■ **What is expected**:
Where "perovskite" occurs in a line of the entries below, copy that line.

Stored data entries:
______
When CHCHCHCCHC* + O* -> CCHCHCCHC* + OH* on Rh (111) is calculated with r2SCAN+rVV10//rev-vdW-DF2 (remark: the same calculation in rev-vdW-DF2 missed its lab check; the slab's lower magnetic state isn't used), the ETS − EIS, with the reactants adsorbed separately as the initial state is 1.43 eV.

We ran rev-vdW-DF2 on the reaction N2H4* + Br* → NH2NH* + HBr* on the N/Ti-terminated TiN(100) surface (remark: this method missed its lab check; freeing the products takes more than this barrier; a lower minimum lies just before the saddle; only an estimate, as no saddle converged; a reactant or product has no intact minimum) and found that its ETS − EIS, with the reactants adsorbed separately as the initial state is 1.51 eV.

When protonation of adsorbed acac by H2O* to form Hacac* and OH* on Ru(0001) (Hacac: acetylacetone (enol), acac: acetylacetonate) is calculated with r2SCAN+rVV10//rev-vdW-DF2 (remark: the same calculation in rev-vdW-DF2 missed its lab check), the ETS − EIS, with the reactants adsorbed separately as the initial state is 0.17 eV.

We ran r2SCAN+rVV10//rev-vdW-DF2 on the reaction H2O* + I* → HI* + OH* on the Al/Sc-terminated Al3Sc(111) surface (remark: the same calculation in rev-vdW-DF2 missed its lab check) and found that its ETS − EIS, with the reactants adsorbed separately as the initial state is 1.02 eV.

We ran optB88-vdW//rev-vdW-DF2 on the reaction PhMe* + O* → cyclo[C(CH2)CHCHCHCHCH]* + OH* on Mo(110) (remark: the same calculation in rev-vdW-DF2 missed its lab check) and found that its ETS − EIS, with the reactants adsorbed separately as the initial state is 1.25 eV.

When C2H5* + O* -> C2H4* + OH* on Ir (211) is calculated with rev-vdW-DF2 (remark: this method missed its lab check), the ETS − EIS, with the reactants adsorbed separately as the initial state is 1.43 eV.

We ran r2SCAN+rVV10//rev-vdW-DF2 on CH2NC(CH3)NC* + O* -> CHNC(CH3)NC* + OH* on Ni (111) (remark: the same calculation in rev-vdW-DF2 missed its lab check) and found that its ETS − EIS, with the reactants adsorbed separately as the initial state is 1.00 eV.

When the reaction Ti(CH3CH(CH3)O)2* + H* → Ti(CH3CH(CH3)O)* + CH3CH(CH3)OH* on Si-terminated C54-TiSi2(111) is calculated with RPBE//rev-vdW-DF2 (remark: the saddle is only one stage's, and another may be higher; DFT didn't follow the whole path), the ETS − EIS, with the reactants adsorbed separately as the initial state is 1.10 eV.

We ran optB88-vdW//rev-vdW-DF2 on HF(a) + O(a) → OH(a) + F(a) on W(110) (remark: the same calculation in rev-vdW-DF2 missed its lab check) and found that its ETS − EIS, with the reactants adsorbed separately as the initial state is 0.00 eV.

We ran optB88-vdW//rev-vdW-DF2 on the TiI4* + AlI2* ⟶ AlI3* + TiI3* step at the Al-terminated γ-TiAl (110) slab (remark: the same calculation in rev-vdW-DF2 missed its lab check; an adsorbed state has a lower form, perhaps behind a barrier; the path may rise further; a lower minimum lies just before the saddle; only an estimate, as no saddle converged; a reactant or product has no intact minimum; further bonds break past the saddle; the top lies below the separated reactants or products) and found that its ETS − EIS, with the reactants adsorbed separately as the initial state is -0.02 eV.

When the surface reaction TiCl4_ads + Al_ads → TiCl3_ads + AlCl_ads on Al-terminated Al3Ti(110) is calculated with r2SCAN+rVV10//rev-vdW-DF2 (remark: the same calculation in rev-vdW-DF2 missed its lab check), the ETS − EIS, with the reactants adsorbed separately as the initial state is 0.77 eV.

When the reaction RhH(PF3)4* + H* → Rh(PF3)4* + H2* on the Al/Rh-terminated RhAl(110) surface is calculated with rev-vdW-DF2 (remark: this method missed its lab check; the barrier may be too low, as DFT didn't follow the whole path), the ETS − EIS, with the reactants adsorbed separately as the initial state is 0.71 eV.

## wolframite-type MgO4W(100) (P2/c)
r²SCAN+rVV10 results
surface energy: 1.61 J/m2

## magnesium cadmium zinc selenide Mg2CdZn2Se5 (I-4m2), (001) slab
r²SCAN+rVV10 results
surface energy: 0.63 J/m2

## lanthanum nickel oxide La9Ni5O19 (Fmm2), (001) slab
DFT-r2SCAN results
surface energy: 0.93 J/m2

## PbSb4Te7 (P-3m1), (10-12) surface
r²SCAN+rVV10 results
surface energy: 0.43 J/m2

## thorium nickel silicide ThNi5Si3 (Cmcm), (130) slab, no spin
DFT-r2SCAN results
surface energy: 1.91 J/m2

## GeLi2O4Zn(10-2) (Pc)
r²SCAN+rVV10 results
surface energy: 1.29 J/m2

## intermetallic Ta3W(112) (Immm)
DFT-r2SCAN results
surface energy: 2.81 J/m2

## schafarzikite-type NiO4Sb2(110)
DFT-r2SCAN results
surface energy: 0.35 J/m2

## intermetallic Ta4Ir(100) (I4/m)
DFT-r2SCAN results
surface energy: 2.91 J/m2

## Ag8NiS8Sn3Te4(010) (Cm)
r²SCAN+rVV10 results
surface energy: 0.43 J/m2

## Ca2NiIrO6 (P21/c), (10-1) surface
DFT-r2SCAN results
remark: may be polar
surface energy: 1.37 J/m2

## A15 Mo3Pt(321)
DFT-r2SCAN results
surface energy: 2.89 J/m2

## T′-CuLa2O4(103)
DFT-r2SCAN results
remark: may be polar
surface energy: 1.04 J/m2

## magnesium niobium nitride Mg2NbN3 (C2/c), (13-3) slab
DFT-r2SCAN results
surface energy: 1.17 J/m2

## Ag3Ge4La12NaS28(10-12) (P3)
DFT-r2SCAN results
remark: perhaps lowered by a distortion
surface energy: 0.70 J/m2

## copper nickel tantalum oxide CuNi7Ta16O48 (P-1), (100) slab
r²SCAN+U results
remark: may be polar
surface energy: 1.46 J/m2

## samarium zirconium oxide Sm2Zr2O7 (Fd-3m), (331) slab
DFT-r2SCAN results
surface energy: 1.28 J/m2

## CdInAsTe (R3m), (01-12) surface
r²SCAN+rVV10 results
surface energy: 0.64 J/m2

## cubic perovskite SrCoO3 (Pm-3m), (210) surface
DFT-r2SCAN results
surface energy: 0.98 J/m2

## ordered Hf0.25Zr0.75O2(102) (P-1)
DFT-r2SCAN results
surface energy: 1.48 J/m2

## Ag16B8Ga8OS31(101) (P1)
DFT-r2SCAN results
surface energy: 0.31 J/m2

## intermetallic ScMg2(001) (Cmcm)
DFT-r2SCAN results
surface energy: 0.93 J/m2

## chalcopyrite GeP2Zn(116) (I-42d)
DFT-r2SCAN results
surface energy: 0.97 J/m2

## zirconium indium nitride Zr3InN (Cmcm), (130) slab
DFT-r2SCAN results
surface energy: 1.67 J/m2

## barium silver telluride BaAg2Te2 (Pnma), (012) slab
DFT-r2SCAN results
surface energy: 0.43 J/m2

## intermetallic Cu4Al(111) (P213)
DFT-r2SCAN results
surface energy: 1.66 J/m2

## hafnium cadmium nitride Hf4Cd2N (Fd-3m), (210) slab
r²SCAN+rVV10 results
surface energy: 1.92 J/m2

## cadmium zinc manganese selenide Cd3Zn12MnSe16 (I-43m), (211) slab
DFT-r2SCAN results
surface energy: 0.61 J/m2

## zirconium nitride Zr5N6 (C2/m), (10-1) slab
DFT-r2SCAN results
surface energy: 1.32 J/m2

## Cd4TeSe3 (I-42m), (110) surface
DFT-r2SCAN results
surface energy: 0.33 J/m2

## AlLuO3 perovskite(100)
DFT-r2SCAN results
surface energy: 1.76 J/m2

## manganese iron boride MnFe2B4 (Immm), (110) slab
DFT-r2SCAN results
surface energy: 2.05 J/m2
______
■ **Task output**:
## cubic perovskite SrCoO3 (Pm-3m), (210) surface
## AlLuO3 perovskite(100)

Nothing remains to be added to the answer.